# What to do:
Below are the records; copy exactly the stretch from the line containing "Simulation summary" through the line containing "Tb2Ge2O7 & P41212", both ends included, and nothing else.

[Start of Attachment]

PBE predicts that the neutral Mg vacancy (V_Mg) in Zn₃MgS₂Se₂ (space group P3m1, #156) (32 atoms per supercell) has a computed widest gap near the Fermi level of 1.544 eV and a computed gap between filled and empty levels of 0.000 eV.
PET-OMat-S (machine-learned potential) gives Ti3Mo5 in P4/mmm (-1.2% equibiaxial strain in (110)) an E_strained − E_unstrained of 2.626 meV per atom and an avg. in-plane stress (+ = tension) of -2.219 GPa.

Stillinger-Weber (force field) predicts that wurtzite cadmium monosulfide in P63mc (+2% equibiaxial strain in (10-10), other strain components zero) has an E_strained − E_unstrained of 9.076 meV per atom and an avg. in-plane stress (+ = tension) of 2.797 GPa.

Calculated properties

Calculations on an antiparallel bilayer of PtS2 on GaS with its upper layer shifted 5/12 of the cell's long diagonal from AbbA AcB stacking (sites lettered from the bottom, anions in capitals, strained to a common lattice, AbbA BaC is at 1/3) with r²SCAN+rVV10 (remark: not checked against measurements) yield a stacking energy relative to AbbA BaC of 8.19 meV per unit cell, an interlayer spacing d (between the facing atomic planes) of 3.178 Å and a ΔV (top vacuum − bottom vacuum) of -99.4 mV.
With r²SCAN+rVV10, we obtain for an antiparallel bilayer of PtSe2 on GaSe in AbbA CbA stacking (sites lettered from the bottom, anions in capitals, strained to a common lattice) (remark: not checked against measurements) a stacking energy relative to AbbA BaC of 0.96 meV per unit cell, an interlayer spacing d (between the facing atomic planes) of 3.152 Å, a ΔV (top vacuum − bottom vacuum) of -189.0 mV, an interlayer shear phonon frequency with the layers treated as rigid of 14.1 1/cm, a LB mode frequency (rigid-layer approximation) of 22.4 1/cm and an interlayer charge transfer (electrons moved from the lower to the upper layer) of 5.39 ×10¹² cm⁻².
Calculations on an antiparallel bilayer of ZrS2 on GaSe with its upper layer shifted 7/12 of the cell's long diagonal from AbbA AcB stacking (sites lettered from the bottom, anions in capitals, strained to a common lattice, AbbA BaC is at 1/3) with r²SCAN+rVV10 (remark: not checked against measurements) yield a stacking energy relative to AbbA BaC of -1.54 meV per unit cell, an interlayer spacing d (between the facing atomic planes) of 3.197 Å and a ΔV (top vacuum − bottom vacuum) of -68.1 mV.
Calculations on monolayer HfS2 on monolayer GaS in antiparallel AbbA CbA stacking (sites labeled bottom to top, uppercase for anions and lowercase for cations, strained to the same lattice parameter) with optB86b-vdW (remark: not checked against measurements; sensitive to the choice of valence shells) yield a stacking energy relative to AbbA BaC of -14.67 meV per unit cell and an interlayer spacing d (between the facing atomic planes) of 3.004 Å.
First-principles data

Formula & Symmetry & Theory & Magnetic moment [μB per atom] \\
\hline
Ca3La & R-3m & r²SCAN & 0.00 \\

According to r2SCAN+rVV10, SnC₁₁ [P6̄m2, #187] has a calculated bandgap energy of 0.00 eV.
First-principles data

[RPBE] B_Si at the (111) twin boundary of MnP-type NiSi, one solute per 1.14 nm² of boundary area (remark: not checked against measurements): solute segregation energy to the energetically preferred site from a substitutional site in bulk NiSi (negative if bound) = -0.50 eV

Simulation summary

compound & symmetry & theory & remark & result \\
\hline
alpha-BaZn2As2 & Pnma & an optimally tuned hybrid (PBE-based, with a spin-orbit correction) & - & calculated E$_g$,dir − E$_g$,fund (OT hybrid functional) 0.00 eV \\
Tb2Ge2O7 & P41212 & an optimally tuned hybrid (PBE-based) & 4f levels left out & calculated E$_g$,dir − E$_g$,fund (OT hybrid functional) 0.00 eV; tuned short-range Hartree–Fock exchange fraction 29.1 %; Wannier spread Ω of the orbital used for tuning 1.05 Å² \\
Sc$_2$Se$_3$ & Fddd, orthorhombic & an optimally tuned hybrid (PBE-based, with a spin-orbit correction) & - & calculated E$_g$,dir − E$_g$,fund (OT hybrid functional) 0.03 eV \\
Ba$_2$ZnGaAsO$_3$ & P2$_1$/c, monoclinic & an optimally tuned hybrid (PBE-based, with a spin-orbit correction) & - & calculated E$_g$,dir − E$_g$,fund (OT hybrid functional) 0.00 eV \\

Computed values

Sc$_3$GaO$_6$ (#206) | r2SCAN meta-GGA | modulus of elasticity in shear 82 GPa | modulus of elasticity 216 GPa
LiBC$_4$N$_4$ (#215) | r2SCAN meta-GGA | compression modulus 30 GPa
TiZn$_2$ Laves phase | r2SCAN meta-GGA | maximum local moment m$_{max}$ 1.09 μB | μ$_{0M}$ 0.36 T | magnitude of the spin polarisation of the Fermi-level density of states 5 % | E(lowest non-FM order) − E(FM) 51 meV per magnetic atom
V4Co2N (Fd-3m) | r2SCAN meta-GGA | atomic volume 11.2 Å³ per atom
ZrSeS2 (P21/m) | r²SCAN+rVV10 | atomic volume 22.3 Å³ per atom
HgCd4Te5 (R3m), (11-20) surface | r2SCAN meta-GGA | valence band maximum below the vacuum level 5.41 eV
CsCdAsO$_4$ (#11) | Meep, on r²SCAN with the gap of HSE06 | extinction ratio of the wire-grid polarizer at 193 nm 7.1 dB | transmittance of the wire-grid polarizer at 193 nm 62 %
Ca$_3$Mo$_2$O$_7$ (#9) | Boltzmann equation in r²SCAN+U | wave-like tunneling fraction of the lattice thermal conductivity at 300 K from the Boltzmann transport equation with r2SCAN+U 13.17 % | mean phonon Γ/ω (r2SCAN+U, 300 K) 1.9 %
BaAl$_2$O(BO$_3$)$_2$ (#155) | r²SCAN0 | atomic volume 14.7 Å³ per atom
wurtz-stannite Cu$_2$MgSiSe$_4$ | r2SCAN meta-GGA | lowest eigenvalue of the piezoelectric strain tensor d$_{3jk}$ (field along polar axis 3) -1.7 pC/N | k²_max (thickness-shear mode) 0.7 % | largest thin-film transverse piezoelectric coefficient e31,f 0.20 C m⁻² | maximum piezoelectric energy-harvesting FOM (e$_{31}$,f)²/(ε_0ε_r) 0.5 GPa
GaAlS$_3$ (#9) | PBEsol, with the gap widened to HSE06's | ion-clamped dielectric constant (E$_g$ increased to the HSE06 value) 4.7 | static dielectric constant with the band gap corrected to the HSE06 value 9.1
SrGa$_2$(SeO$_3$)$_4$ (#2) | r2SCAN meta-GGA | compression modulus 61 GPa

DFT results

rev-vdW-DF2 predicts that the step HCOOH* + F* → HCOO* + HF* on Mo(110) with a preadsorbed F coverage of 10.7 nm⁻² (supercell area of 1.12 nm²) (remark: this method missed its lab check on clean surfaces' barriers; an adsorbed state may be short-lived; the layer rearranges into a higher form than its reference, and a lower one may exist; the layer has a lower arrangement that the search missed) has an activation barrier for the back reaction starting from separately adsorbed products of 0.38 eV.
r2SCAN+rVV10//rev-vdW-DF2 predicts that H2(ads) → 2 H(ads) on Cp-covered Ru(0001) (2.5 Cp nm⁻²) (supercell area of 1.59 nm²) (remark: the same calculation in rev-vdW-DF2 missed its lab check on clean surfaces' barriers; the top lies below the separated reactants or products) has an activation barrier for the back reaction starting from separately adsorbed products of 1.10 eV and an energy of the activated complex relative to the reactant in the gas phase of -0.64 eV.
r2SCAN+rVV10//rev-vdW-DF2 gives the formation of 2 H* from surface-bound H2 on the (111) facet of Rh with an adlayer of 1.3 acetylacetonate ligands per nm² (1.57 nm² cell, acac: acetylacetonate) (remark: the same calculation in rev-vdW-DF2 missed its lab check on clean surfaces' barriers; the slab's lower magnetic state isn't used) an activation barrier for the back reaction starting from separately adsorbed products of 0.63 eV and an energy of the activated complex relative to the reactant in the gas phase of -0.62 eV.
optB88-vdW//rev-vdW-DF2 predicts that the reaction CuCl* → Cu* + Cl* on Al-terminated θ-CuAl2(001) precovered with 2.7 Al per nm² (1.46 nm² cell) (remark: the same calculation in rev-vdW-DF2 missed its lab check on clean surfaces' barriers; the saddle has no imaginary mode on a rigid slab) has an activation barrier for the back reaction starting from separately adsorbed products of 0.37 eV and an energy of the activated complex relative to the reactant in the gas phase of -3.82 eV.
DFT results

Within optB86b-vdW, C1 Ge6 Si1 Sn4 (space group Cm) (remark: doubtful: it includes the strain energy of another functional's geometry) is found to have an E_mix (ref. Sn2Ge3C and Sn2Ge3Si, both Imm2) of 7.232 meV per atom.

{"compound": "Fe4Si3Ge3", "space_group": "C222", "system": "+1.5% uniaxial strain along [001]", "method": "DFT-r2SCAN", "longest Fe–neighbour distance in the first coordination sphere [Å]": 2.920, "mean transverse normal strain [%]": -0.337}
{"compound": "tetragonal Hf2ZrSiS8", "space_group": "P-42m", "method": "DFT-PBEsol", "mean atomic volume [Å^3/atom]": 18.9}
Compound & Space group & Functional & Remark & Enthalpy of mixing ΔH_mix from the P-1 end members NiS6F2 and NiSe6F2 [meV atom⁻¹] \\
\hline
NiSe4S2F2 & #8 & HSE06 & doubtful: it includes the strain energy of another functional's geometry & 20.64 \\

[End of Attachment]

# Output of the task:
Simulation summary

compound & symmetry & theory & remark & result \\
\hline
alpha-BaZn2As2 & Pnma & an optimally tuned hybrid (PBE-based, with a spin-orbit correction) & - & calculated E$_g$,dir − E$_g$,fund (OT hybrid functional) 0.00 eV \\
Tb2Ge2O7 & P41212 & an optimally tuned hybrid (PBE-based) & 4f levels left out & calculated E$_g$,dir − E$_g$,fund (OT hybrid functional) 0.00 eV; tuned short-range Hartree–Fock exchange fraction 29.1 %; Wannier spread Ω of the orbital used for tuning 1.05 Å² \\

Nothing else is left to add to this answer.